Exercise directions: Go through the material and copy each line that includes "bulk".

Source data:
>>>

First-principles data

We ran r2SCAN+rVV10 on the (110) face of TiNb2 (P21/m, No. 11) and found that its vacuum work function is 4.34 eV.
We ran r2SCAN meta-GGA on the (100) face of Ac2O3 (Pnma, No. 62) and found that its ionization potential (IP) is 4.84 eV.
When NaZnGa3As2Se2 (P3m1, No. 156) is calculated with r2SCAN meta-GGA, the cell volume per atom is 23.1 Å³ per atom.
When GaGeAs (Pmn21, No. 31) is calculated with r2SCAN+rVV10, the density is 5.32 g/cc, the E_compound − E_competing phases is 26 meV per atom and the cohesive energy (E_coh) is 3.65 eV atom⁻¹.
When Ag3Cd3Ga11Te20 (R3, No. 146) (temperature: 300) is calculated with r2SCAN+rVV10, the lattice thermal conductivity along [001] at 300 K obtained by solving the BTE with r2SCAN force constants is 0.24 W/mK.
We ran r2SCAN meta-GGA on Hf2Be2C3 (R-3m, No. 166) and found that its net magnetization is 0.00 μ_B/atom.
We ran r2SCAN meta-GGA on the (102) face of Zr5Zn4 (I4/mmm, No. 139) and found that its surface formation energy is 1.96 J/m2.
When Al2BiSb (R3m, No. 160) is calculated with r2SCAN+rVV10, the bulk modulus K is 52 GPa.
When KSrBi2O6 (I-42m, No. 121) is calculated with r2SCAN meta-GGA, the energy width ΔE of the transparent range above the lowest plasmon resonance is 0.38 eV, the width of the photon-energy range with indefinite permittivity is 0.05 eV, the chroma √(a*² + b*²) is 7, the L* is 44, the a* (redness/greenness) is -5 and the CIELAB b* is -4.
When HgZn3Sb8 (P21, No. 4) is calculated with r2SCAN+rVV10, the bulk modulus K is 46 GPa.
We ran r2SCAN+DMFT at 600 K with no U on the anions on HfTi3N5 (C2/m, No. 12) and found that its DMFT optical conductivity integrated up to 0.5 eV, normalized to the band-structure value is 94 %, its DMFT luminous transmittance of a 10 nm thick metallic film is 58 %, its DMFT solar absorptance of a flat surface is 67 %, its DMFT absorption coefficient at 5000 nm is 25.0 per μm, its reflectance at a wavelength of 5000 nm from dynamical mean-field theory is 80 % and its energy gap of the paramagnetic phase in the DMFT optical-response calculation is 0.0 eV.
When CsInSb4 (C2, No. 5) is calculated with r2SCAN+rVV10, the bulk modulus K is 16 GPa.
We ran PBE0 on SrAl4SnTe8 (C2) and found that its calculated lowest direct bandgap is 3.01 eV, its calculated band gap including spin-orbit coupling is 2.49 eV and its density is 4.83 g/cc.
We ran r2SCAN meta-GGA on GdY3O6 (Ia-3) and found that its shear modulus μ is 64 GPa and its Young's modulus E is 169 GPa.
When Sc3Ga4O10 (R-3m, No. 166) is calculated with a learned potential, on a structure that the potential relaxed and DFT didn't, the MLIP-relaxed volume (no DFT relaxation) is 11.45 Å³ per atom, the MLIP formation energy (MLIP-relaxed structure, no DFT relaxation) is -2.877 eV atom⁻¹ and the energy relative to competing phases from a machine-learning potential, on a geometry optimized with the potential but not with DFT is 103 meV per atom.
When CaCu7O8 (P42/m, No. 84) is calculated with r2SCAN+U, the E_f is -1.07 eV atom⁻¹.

<<<
>>>

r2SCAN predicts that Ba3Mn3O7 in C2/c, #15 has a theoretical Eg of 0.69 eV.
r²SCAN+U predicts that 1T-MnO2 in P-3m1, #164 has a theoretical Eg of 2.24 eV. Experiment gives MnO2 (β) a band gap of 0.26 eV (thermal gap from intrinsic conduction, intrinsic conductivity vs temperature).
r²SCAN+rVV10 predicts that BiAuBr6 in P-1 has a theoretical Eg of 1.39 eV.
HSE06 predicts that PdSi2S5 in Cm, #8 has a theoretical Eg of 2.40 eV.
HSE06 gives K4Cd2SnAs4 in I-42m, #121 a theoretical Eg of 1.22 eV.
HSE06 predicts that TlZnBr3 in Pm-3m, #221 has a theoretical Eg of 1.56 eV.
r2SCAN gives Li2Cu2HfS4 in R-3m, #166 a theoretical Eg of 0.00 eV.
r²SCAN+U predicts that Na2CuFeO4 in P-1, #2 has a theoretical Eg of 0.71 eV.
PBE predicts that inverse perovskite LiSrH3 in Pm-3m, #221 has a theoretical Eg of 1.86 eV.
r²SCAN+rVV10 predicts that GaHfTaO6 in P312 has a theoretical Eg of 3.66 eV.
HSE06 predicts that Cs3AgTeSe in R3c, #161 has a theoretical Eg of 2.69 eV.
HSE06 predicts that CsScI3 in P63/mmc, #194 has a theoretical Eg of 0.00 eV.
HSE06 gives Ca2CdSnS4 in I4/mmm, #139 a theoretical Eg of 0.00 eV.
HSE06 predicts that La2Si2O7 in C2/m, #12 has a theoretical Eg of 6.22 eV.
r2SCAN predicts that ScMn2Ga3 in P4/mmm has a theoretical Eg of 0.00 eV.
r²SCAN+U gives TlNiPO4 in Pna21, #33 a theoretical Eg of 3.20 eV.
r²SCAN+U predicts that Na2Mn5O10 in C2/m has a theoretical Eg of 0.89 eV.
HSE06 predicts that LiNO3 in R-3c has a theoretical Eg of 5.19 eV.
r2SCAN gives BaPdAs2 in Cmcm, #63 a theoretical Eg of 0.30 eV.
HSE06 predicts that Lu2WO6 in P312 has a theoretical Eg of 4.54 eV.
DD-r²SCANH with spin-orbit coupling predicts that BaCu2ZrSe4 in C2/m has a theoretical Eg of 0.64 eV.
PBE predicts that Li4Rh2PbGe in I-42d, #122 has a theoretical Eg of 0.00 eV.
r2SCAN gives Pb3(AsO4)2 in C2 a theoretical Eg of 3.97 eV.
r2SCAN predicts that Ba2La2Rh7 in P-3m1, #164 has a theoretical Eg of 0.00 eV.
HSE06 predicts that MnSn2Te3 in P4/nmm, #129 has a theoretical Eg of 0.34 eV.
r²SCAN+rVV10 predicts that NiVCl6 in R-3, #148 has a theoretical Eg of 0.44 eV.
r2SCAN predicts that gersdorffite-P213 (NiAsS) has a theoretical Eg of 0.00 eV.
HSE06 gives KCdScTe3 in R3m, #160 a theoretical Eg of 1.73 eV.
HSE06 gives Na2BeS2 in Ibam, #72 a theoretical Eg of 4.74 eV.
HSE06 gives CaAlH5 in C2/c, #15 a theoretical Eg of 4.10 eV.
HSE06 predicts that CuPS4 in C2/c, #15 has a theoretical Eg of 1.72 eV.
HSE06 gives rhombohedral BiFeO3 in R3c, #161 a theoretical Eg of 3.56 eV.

<<<
>>>

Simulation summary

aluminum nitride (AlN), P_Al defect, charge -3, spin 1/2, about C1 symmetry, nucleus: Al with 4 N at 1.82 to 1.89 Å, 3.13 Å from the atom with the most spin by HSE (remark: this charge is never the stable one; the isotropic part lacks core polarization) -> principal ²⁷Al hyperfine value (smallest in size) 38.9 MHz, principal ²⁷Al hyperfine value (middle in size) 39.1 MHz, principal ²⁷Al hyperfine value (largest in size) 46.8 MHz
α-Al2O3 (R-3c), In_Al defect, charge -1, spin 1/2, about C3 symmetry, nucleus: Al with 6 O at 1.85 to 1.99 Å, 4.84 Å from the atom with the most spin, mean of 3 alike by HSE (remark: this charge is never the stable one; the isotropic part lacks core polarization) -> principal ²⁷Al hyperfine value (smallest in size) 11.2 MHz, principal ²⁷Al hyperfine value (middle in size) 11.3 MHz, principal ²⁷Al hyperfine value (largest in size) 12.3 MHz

<<<

Solution to this exercise:
When Al2BiSb (R3m, No. 160) is calculated with r2SCAN+rVV10, the bulk modulus K is 52 GPa.
When HgZn3Sb8 (P21, No. 4) is calculated with r2SCAN+rVV10, the bulk modulus K is 46 GPa.
When CsInSb4 (C2, No. 5) is calculated with r2SCAN+rVV10, the bulk modulus K is 16 GPa.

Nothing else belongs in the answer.